(YOUR INSTRUCTIONS) Below are entries; print them exactly from the first line through the one containing "DFT (PBEsol) run on Ga2Cu2La".

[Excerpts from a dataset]

──────

DFT (r2SCAN) run on CdHg2Zn2Te5 (R3m) finished: lowest optical phonon at the zone centre (negative if imaginary) = 16.85 cm⁻¹
PET-OMat-S (machine-learned potential) run on Ga2CuTe4 (P-42m) finished: shear modulus (Hill average) = 13.82 GPa, Young's modulus (Hill average) = 36.08 GPa, elastic constant C11 = 43.24 GPa, elastic constant C12 = 26.91 GPa, elastic constant C13 = 23.86 GPa, elastic constant C33 = 42.65 GPa
DFT (PBEsol) run on Ga3Al4P6Bi (R3m) finished: elastic constant C33 = 140.3 GPa, elastic constant C44 = 23.50 GPa, Poisson's ratio (Hill average) = 0.320, longitudinal speed of sound in a polycrystal = 5.490 km/s, transverse speed of sound in a polycrystal = 2.824 km/s, elastic Debye temperature = 338.1 K
DFT (PBEsol) run on HgCd4Se5 (I-4m2) finished: volume = 28.3 Å³ per atom
DFT (r2SCAN) run on ZrMgN2 (R-3m), -2% (0001) biaxial strain finished: strain normal to the (0001) plane = 0.749 %
DFT (PBEsol) run on Ga2Cu2La (I4/mmm) finished: volume = 17.9 Å³ per atom
DFT (PBEsol) run on AgPdPtSi (P4mm) finished: lowest optical phonon at the zone centre (negative if imaginary) = 70.73 cm⁻¹, resistivity from phonons at 300 K (in the basal plane) = 8.822 μΩ cm, resistivity from phonons at 300 K (along c) = 8.048 μΩ cm, electron-phonon coupling constant λ = 0.261, electrons' mean free path at 300 K = 16.71 nm
DFT (PBEsol) run on GaCa2SbO6 (C2/m) finished: energy of formation = -2.31 eV per atom
DFT (r2SCAN) run on GaIn4NSb4 (R3m) (remark: without LO-TO splitting) finished: top optical phonon = 506 cm⁻¹
DFT-LDA run on SnPtMg2 (P4/mmm) finished: volume = 18.4 Å³ per atom
DFT (PBEsol) run on SbOBr (antimonyl bromide) (P4/nmm) finished: density = 5.990 g/cm³, mean distance to the nearest neighbour = 2.533 Å, lattice constant a = 3.793 Å, lattice constant c = 8.387 Å, mean distance from the Sb site to its 4 nearest neighbours = 2.253 Å
DFT (r2SCAN) run on SrBaTe2 (R3m) finished: hole mass (harmonic mean over directions) = 0.409 m_e, energy relative to the P4/mmm structure = 47.97 meV/atom
DFT (PBEsol) run on ScMoN3 (Cmcm) finished: volume = 11.9 Å³ per atom
DFT (PBEsol) run on SnZr3O8 (P-43m) (remark: without LO-TO splitting) finished: top optical phonon = 701 cm⁻¹
vdW-DF-C09 run on SnZrHf2Se8 (C2/m) finished: density of states within about 0.4 eV of the Fermi level = 0.215 states/eV per atom
BLYP run on GaMn2Cr (Fm-3m), -1.2% (001) biaxial strain (remark: doubtful) finished: computed band gap = 0.00 eV
rVV10 run on CH4 (methane) (C2/c) finished: lowest optical phonon at the zone centre (negative if imaginary) = 36.20 cm⁻¹
r2SCAN+D3(BJ)-ATM run on gamma-TiCu (P4/nmm), +2.4% biaxial strain in the (100) plane finished: density of states within about 0.2 eV of the Fermi level = 0.586 states/eV per atom, mean Fermi velocity = 3.972 10⁵ m/s, energy relative to the unstrained cell = 8.650 meV/atom, mean in-plane stress, positive in tension = 4.004 GPa
LAK run on InScN2 (P3m1), P = 4 GPa finished: volume = 15.0 Å³ per atom
vdW-DF3-opt1 run on Be2SnSiP4 (I-4), +1% biaxial strain in the (001) plane finished: energy relative to the unstrained cell = 1.665 meV/atom, mean in-plane stress, positive in tension = 1.502 GPa
r2SCAN+D3(BJ) run on Hf2ZrSe4Te2 (P3m1), at the lattice parameters of ZrPt2Se4Te2 (remark: without LO-TO splitting) finished: top optical phonon = 256 cm⁻¹
PBEsol+DMFT run on NiCoIr10 (I4/mmm) finished: computed band gap = 0.00 eV
LAK run on α-VIr (Cmmm) finished: density of states within about 0.2 eV of the Fermi level = 0.423 states/eV per atom, mean Fermi velocity = 3.167 10⁵ m/s
DFT (PBEsol) run on CaNiSiGe2 (I4mm) finished: resistivity times mean free path, ρλ (in the basal plane) = 12.83 10⁻¹⁶ Ω m², resistivity times mean free path, ρλ (along c) = 17.75 10⁻¹⁶ Ω m², Poisson's ratio (Hill average) = 0.303, longitudinal speed of sound in a polycrystal = 5.348 km/s, transverse speed of sound in a polycrystal = 2.841 km/s, elastic Debye temperature = 366.8 K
Calculations on ordered In0.25Ga0.5Al0.25P [No. 38] (-2% biaxial strain in the (100) plane) with r2SCAN meta-GGA yield a calculated bandgap energy of 1.51 eV. Calculations on HgPdO2 [No. 53] with HSE06@PBE yield a calculated bandgap energy of 1.15 eV.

PBE0 run on LaBi2FeO6 in R3, at 5 GPa finished: calculated band gap = 3.91 eV
SCAN run on HfSiC2 in P63mc finished: calculated band gap = 1.34 eV
DFT (LDA) run on intermetallic ThFe2 in Fd-3m, pressure: 3 GPa finished: calculated band gap = 0.00 eV
HSE06@PBE run on Ga2AsCl in Pmn21, biaxially strained by +1% in the (001) plane finished: calculated band gap = 1.36 eV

DFT results

r2SCAN predicts that rhombohedral Ti₂CO in R3̄m has a volumetric mass density of 5.14 g cm⁻³, a decomposition energy (negative if stable) of -9 meV per atom, a cohesive energy of 6.91 eV/atom and a N(EF) of 0.41 per eV per atom.

r2SCAN predicts that hexagonal FeBe₂ in P6₃/mmc has an atomic volume of 8.6 Å3/atom.

r2SCAN+rVV10 gives tetragonal RbIr₂B₂ in I4/mmm a volumetric mass density of 8.61 g cm⁻³, a decomposition energy (negative if stable) of -48 meV per atom, a cohesive energy of 5.99 eV/atom and a N(EF) of 0.24 per eV per atom.

r2SCAN predicts that ThPa3V5Si3O28 in P1 has an E_f of -3.08 eV/atom.

r2SCAN+rVV10 predicts that MgAlTe2I in I-42d has an incompressibility of 27 GPa.

r2SCAN gives tetragonal FeCo₄Ga₅ in P4/mmm a largest atomic magnetic moment of 2.41 μB, a Js of 0.00 T, a Fermi-level spin polarization magnitude of 2 % and an energetic preference for ferromagnetism over the lowest-lying alternative ordering of -15 meV per magnetic atom.

r2SCAN predicts that Hf3IrPtCuInSnSb in P3m1 has a total magnetic moment per atom of 0.00 μB per atom.

r2SCAN gives the orthorhombic Mo₂NiPt (001) surface in Pmma (no spin) a WF of 5.20 eV.

HSE06 gives orthorhombic Be₂Al₅Si₂As₉ in C222₁ a calculated Eg of 1.82 eV.

r2SCAN+rVV10 gives orthorhombic HgGaS₂Cl in Pnnm a volumetric mass density of 5.21 g cm⁻³, a decomposition energy (negative if stable) of 20 meV per atom and a cohesive energy of 2.97 eV/atom.

LDA gives α-SnWO₄ a G-modulus of 42 GPa and a modulus of elasticity in tension of 109 GPa.

r2SCAN+rVV10 predicts that orthorhombic CsRbCd₂BrCl₅ in Pmc2₁ has a total magnetic moment per atom of 0.00 μB per atom.

r2SCAN+U gives monoclinic Pb₂Mn₃O₈ in C2/m an incompressibility of 62 GPa.

HSE06+D3 gives Cd4(NO3)F7 in Cm an atomic volume of 12.7 Å3/atom.

r2SCAN+rVV10 gives SrDy3Si4 in P21/m an atomic volume of 22.6 Å3/atom.

r2SCAN gives trigonal Ni₃BeSi₂ in P3̄m1 an atomic volume of 10.2 Å3/atom.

──────

(YOUR RESPONSE)
DFT (r2SCAN) run on CdHg2Zn2Te5 (R3m) finished: lowest optical phonon at the zone centre (negative if imaginary) = 16.85 cm⁻¹
PET-OMat-S (machine-learned potential) run on Ga2CuTe4 (P-42m) finished: shear modulus (Hill average) = 13.82 GPa, Young's modulus (Hill average) = 36.08 GPa, elastic constant C11 = 43.24 GPa, elastic constant C12 = 26.91 GPa, elastic constant C13 = 23.86 GPa, elastic constant C33 = 42.65 GPa
DFT (PBEsol) run on Ga3Al4P6Bi (R3m) finished: elastic constant C33 = 140.3 GPa, elastic constant C44 = 23.50 GPa, Poisson's ratio (Hill average) = 0.320, longitudinal speed of sound in a polycrystal = 5.490 km/s, transverse speed of sound in a polycrystal = 2.824 km/s, elastic Debye temperature = 338.1 K
DFT (PBEsol) run on HgCd4Se5 (I-4m2) finished: volume = 28.3 Å³ per atom
DFT (r2SCAN) run on ZrMgN2 (R-3m), -2% (0001) biaxial strain finished: strain normal to the (0001) plane = 0.749 %
DFT (PBEsol) run on Ga2Cu2La (I4/mmm) finished: volume = 17.9 Å³ per atom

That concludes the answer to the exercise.